## WORK TASK
Quote exactly and only this range of lines in the data below: the line that holds "9.58 10⁵ m/s |" to the line that holds "c 6.13 eV |", both included.

## AVAILABLE RECORDS
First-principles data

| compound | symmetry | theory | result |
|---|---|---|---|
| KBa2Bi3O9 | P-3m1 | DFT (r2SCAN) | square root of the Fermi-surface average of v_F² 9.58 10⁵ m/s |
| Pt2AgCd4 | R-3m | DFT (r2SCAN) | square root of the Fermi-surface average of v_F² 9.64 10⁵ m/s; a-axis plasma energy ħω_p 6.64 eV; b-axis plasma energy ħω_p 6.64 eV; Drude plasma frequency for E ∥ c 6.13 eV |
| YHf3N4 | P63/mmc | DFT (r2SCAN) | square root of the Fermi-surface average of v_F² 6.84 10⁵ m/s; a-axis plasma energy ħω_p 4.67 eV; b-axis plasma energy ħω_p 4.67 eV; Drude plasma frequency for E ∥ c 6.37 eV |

## OUTPUT OF THE EXERCISE
| KBa2Bi3O9 | P-3m1 | DFT (r2SCAN) | square root of the Fermi-surface average of v_F² 9.58 10⁵ m/s |
| Pt2AgCd4 | R-3m | DFT (r2SCAN) | square root of the Fermi-surface average of v_F² 9.64 10⁵ m/s; a-axis plasma energy ħω_p 6.64 eV; b-axis plasma energy ħω_p 6.64 eV; Drude plasma frequency for E ∥ c 6.13 eV |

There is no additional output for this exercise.